## WHAT TO PRODUCE
Please transcribe, word for word, the line containing "EuCu<sub>2</sub>ZnSe<sub>4</sub> is 1.33, 22, 60, 1.50, 1228" and every line after it through the end of the records below, and nothing else.

[Stored data]
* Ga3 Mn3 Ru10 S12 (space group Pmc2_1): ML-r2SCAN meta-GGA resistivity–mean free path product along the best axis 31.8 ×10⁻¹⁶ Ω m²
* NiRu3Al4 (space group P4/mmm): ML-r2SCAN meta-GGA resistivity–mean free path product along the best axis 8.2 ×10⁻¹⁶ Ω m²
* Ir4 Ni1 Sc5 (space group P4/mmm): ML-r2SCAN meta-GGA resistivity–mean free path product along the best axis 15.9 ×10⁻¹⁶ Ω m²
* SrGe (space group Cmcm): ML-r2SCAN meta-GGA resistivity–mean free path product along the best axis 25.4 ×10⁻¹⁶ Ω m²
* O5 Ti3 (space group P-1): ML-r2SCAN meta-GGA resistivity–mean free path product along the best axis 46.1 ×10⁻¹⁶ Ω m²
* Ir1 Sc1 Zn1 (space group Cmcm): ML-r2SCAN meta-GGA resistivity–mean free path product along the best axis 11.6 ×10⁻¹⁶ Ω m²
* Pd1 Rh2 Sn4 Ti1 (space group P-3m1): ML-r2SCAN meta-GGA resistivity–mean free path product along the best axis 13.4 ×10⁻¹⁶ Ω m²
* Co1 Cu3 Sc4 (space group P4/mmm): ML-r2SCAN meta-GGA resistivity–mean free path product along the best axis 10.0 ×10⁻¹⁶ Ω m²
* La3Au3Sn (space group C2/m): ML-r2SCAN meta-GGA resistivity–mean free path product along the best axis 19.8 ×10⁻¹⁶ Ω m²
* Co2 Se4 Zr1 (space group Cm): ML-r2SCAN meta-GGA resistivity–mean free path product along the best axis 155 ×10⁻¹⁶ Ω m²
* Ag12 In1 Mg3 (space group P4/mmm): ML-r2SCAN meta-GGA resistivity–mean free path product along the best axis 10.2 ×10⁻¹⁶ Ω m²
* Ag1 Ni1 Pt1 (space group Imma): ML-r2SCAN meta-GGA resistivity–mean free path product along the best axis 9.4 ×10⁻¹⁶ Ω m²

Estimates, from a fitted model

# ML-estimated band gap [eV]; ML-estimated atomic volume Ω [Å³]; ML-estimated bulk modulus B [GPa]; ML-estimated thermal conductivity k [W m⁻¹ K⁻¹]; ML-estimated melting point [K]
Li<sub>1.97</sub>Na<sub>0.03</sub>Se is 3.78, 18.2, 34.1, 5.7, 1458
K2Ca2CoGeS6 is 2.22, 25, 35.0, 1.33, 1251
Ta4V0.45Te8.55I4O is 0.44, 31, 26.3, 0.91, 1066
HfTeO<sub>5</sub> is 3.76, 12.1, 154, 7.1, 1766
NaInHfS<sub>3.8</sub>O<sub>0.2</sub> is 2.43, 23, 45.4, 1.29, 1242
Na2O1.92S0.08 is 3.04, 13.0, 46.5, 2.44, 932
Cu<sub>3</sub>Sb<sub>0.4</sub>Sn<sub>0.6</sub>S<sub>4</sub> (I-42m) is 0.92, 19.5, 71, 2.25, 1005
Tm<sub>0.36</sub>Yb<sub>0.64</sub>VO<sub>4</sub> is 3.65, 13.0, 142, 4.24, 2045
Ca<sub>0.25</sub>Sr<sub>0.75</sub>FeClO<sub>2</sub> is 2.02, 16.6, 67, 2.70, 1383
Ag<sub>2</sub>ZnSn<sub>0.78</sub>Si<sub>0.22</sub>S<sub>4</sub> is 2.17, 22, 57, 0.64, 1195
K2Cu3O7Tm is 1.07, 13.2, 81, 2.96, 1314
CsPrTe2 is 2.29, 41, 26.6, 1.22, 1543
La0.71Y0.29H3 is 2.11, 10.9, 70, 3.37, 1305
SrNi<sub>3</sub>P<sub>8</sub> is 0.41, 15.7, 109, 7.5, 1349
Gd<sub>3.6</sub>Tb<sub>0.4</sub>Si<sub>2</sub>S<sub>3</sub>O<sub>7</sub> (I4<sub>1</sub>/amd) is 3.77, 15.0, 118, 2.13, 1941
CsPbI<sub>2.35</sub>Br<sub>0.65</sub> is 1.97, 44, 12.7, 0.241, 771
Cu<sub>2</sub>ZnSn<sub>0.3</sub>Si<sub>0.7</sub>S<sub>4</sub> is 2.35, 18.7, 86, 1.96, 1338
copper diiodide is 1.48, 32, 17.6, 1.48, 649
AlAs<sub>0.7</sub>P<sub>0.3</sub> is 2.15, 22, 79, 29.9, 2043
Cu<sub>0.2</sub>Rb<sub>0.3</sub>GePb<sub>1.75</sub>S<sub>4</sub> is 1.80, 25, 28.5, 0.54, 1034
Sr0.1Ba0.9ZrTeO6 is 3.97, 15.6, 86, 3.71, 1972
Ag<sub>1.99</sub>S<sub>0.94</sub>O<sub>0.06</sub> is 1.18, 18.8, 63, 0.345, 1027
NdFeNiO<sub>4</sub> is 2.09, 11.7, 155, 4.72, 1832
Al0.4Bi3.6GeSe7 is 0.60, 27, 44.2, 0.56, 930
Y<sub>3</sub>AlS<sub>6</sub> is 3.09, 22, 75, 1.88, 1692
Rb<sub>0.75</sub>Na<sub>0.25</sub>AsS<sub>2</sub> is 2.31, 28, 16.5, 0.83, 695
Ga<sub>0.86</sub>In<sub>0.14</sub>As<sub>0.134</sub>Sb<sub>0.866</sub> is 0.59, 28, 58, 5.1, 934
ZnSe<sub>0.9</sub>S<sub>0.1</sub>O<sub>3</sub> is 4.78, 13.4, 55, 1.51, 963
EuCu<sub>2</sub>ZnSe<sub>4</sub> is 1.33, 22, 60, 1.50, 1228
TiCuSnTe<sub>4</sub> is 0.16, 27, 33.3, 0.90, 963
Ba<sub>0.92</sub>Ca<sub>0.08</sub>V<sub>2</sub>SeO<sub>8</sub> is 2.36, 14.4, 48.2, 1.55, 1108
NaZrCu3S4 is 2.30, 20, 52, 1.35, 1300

## EXERCISE ANSWER
EuCu<sub>2</sub>ZnSe<sub>4</sub> is 1.33, 22, 60, 1.50, 1228
TiCuSnTe<sub>4</sub> is 0.16, 27, 33.3, 0.90, 963
Ba<sub>0.92</sub>Ca<sub>0.08</sub>V<sub>2</sub>SeO<sub>8</sub> is 2.36, 14.4, 48.2, 1.55, 1108
NaZrCu3S4 is 2.30, 20, 52, 1.35, 1300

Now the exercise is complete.